▸ **Required work**: In this exercise, every entry is to be copied exactly.

▸ **Exercise material**:
## FeGe/4H-SiC(0001̄)
ML-DFT-r2SCAN results
interface energy: 2.22 J/m²

## NbIr on Ga2AsSb(001)
ML-DFT-r2SCAN results
interface energy: 0.91 J/m²

## Er₃Si₅/ZnTe(001)
ML-DFT-r2SCAN results
interface energy: 0.05 J/m²

## W on ZnO(0001)
ML-DFT-r2SCAN results
interface energy: -0.11 J/m²

## Co₂Si/InP(001)
ML-DFT-r2SCAN results
interface energy: 1.22 J/m²

## La₅Si₃/ZnO(0001)
ML-DFT-r2SCAN results
interface energy: -4.13 J/m²

## Mo3Os on AlAs(110)
ML-DFT-r2SCAN results
interface energy: 1.49 J/m²

## Ti₃SiC₂/4H-SiC(0001̄)
ML-DFT-r2SCAN results
interface energy: 0.32 J/m²

## PtSn₄/ZnO(0001̄)
ML-DFT-r2SCAN results
interface energy: 0.92 J/m²

## PdCu₃/AlGaAs₂(001)
ML-DFT-r2SCAN results
interface energy: 0.72 J/m²

## AuCu₃/InP(001)
ML-DFT-r2SCAN results
interface energy: 0.78 J/m²

## Pt3Te4 on InAs(110)
ML-DFT-r2SCAN results
interface energy: 0.47 J/m²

A fitted model's guesses for materials that may not exist:

Mn3CrS8 [R-3m] was studied in ML-HSE06, where its estimated band gap equals 0.00 eV. the Y₀.₅La₀.₅ScO₃/NaSbO₃ interface (substrate: GdScO₃(001)) was studied in an ML model of a dielectric-dependent hybrid + spin-orbit coupling (remark: this method failed a lab check), where its hole barrier from the first layer into the second equals 0.66 eV. Within ML-RPBE, Pt₅Zr₆ (001) [#71] is found to have an adsorption energy of H by RPBE of -0.63 eV. non-crystalline Fe₆₆Hf₁₈B₁₆ was studied in ML-r2SCAN (remark: a learned potential made the glass), where its density equals 9.46 g/cm³. Within ML-r2SCAN with HSE06's shift, Si₀.₆₄B₀.₂₈Zr₀.₀₈O₁.₄₂N₀.₂₉ glass (remark: a learned potential made the glass; this method failed a lab check) is found to have an estimated Tauc gap of 4.99 eV. Within ML-r2SCAN+rVV10, SiO₂–Ga₂O₃ glass (73.4 mol% SiO₂, 26.6 mol% Ga₂O₃) (remark: a learned potential made the glass) is found to have a Young's modulus of 66 GPa. Within ML-RPBE, the (001) surface of Ti3AuSb5 [P21/m] is found to have an adsorption energy of H by RPBE of 0.22 eV. Si₀.₅Mg₀.₄₁Ti₀.₀₉O₀.₉₃N₀.₄₄ glass was studied in ML-r2SCAN (remark: a learned potential made the glass), where its estimated gap with tail states equals 2.36 eV. Y₃GaO₆ [#36] was studied in ML-r2SCAN, without spin-orbit coupling, over all directions, where its mean electron mass equals 0.51 electron masses. Within ML-r2SCAN, ThCa₂H₂ [#191] is found to have a shear modulus of 18.2 GPa. SrNi₂C₂ [#139] was studied in ML-r2SCAN, where its bulk modulus equals 116 GPa. Within ML-r2SCAN+rVV10, a NiAl(110) coating on Mg-ended KMgF₃(001) (cubic perovskite structure) (remark: this method failed a lab check) is found to have a work of separation of 0.51 J/m². Mo(110) on LaPO4(001) (monazite structure) was studied in ML-r2SCAN+rVV10 (remark: this method failed a lab check), where its work of separation equals 1.14 J/m². Within ML-r2SCAN+rVV10, Sc₃Zn₃Ge₄Te₁₅Pb₅ [#63] is found to have a bulk modulus of 42.2 GPa. Cs₂KHgCl₅ [#36] was studied in ML-HSE06, where its estimated band gap equals 3.83 eV. ThPt₂ (100) [#227] was studied in ML-RPBE, where its adsorption energy of H by RPBE equals -0.53 eV. Within ML-r2SCAN, YPd₃ on GaN(101̄0) is found to have an interface energy of 0.93 J/m². Within ML-r2SCAN, Sc₄Mn₆NiIr [#12] is found to have a plasma frequency of 1.83 eV. Within ML-r2SCAN, a neutral thallium-site vacancy (V_Tl) in Sm₅TlSi₂ [#140] (Tl-rich regime) is found to have a defect formation energy of 2.70 eV. Within ML-r2SCAN+D3, Si₃₆Sb₂₉Te₂₄Ga₁₁ glass (remark: a learned potential made the glass) is found to have an estimated gap without tail states of 1.18 eV. Within ML-r2SCAN with HSE06 band edges, RhSn on c-BN(110) (remark: this method failed a lab check) is found to have an electron barrier of 2.70 eV. Within ML-r2SCAN, a solid solution of palladium in gold at a temperature of 650 K is found to have a free energy of segregation to grain boundaries of -0.06 eV. Zr₂TiGe₂ (111) [#127] was studied in an ML model of the study of adsorption in HSE06+D4 (starting from r2SCAN's structures), where its adsorption energy of CH3 by HSE06+D4 equals -0.57 eV. Within an ML model of the study of a defect (r2SCAN, against HSE06's band edges, with one trapped carrier's self-interaction removed), a zinc dopant on a gallium site (Zn_Ga) in Ga₂Se₃ [#9] (remark: further charges may be stable) is found to have a defect's formation energy in mid-gap, under the growth that favours it of 0.18 eV. Within ML-r2SCAN+rVV10 with HSE06 band edges, trigonal TiS₂(0001) on rhombohedral MgB₉N(0001), lattice match 2 is found to have a valence offset (film less substrate) of 0.84 eV. Within ML-RPBE, CuAuZn₅ (101) [#115] is found to have an adsorption energy of N by RPBE of 1.18 eV. Mg₈In (113) [#12] was studied in ML-r2SCAN, where its work function equals 3.82 eV. a Sb(0001) coating on Sr-ended SrMoO₃(001) (cubic perovskite structure) was studied in ML-r2SCAN+rVV10 (remark: this method failed a lab check), where its work of separation equals 0.80 J/m². Within ML-r2SCAN+rVV10, a neutral arsenic-site vacancy (V_As) in Al₇Si₄As₇ [#156] (As-rich regime) is found to have a defect formation energy of 3.85 eV. Within ML-r2SCAN, Mg₃Pt₅Ni (112̄1) [#189] is found to have a surface energy of 1.54 J/m². Within ML-r2SCAN with HSE06's shift, Sr₀.₈₆Zn₀.₁₄O₀.₄₈N₀.₃₅ glass (remark: a learned potential made the glass; this method failed a lab check) is found to have an estimated Tauc gap of 2.30 eV. monoclinic ZrO₂(111̄) with a rutile-type IrO₂(110) overlayer was studied in ML-r2SCAN+rVV10 (remark: this method failed a lab check), where its work of separation equals 2.00 J/m².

▸ **Solution to the problem**:
## FeGe/4H-SiC(0001̄)
ML-DFT-r2SCAN results
interface energy: 2.22 J/m²

## NbIr on Ga2AsSb(001)
ML-DFT-r2SCAN results
interface energy: 0.91 J/m²

## Er₃Si₅/ZnTe(001)
ML-DFT-r2SCAN results
interface energy: 0.05 J/m²

## W on ZnO(0001)
ML-DFT-r2SCAN results
interface energy: -0.11 J/m²

## Co₂Si/InP(001)
ML-DFT-r2SCAN results
interface energy: 1.22 J/m²

## La₅Si₃/ZnO(0001)
ML-DFT-r2SCAN results
interface energy: -4.13 J/m²

## Mo3Os on AlAs(110)
ML-DFT-r2SCAN results
interface energy: 1.49 J/m²

## Ti₃SiC₂/4H-SiC(0001̄)
ML-DFT-r2SCAN results
interface energy: 0.32 J/m²

## PtSn₄/ZnO(0001̄)
ML-DFT-r2SCAN results
interface energy: 0.92 J/m²

## PdCu₃/AlGaAs₂(001)
ML-DFT-r2SCAN results
interface energy: 0.72 J/m²

## AuCu₃/InP(001)
ML-DFT-r2SCAN results
interface energy: 0.78 J/m²

## Pt3Te4 on InAs(110)
ML-DFT-r2SCAN results
interface energy: 0.47 J/m²

A fitted model's guesses for materials that may not exist:

Mn3CrS8 [R-3m] was studied in ML-HSE06, where its estimated band gap equals 0.00 eV. the Y₀.₅La₀.₅ScO₃/NaSbO₃ interface (substrate: GdScO₃(001)) was studied in an ML model of a dielectric-dependent hybrid + spin-orbit coupling (remark: this method failed a lab check), where its hole barrier from the first layer into the second equals 0.66 eV. Within ML-RPBE, Pt₅Zr₆ (001) [#71] is found to have an adsorption energy of H by RPBE of -0.63 eV. non-crystalline Fe₆₆Hf₁₈B₁₆ was studied in ML-r2SCAN (remark: a learned potential made the glass), where its density equals 9.46 g/cm³. Within ML-r2SCAN with HSE06's shift, Si₀.₆₄B₀.₂₈Zr₀.₀₈O₁.₄₂N₀.₂₉ glass (remark: a learned potential made the glass; this method failed a lab check) is found to have an estimated Tauc gap of 4.99 eV. Within ML-r2SCAN+rVV10, SiO₂–Ga₂O₃ glass (73.4 mol% SiO₂, 26.6 mol% Ga₂O₃) (remark: a learned potential made the glass) is found to have a Young's modulus of 66 GPa. Within ML-RPBE, the (001) surface of Ti3AuSb5 [P21/m] is found to have an adsorption energy of H by RPBE of 0.22 eV. Si₀.₅Mg₀.₄₁Ti₀.₀₉O₀.₉₃N₀.₄₄ glass was studied in ML-r2SCAN (remark: a learned potential made the glass), where its estimated gap with tail states equals 2.36 eV. Y₃GaO₆ [#36] was studied in ML-r2SCAN, without spin-orbit coupling, over all directions, where its mean electron mass equals 0.51 electron masses. Within ML-r2SCAN, ThCa₂H₂ [#191] is found to have a shear modulus of 18.2 GPa. SrNi₂C₂ [#139] was studied in ML-r2SCAN, where its bulk modulus equals 116 GPa. Within ML-r2SCAN+rVV10, a NiAl(110) coating on Mg-ended KMgF₃(001) (cubic perovskite structure) (remark: this method failed a lab check) is found to have a work of separation of 0.51 J/m². Mo(110) on LaPO4(001) (monazite structure) was studied in ML-r2SCAN+rVV10 (remark: this method failed a lab check), where its work of separation equals 1.14 J/m². Within ML-r2SCAN+rVV10, Sc₃Zn₃Ge₄Te₁₅Pb₅ [#63] is found to have a bulk modulus of 42.2 GPa. Cs₂KHgCl₅ [#36] was studied in ML-HSE06, where its estimated band gap equals 3.83 eV. ThPt₂ (100) [#227] was studied in ML-RPBE, where its adsorption energy of H by RPBE equals -0.53 eV. Within ML-r2SCAN, YPd₃ on GaN(101̄0) is found to have an interface energy of 0.93 J/m². Within ML-r2SCAN, Sc₄Mn₆NiIr [#12] is found to have a plasma frequency of 1.83 eV. Within ML-r2SCAN, a neutral thallium-site vacancy (V_Tl) in Sm₅TlSi₂ [#140] (Tl-rich regime) is found to have a defect formation energy of 2.70 eV. Within ML-r2SCAN+D3, Si₃₆Sb₂₉Te₂₄Ga₁₁ glass (remark: a learned potential made the glass) is found to have an estimated gap without tail states of 1.18 eV. Within ML-r2SCAN with HSE06 band edges, RhSn on c-BN(110) (remark: this method failed a lab check) is found to have an electron barrier of 2.70 eV. Within ML-r2SCAN, a solid solution of palladium in gold at a temperature of 650 K is found to have a free energy of segregation to grain boundaries of -0.06 eV. Zr₂TiGe₂ (111) [#127] was studied in an ML model of the study of adsorption in HSE06+D4 (starting from r2SCAN's structures), where its adsorption energy of CH3 by HSE06+D4 equals -0.57 eV. Within an ML model of the study of a defect (r2SCAN, against HSE06's band edges, with one trapped carrier's self-interaction removed), a zinc dopant on a gallium site (Zn_Ga) in Ga₂Se₃ [#9] (remark: further charges may be stable) is found to have a defect's formation energy in mid-gap, under the growth that favours it of 0.18 eV. Within ML-r2SCAN+rVV10 with HSE06 band edges, trigonal TiS₂(0001) on rhombohedral MgB₉N(0001), lattice match 2 is found to have a valence offset (film less substrate) of 0.84 eV. Within ML-RPBE, CuAuZn₅ (101) [#115] is found to have an adsorption energy of N by RPBE of 1.18 eV. Mg₈In (113) [#12] was studied in ML-r2SCAN, where its work function equals 3.82 eV. a Sb(0001) coating on Sr-ended SrMoO₃(001) (cubic perovskite structure) was studied in ML-r2SCAN+rVV10 (remark: this method failed a lab check), where its work of separation equals 0.80 J/m². Within ML-r2SCAN+rVV10, a neutral arsenic-site vacancy (V_As) in Al₇Si₄As₇ [#156] (As-rich regime) is found to have a defect formation energy of 3.85 eV. Within ML-r2SCAN, Mg₃Pt₅Ni (112̄1) [#189] is found to have a surface energy of 1.54 J/m². Within ML-r2SCAN with HSE06's shift, Sr₀.₈₆Zn₀.₁₄O₀.₄₈N₀.₃₅ glass (remark: a learned potential made the glass; this method failed a lab check) is found to have an estimated Tauc gap of 2.30 eV. monoclinic ZrO₂(111̄) with a rutile-type IrO₂(110) overlayer was studied in ML-r2SCAN+rVV10 (remark: this method failed a lab check), where its work of separation equals 2.00 J/m².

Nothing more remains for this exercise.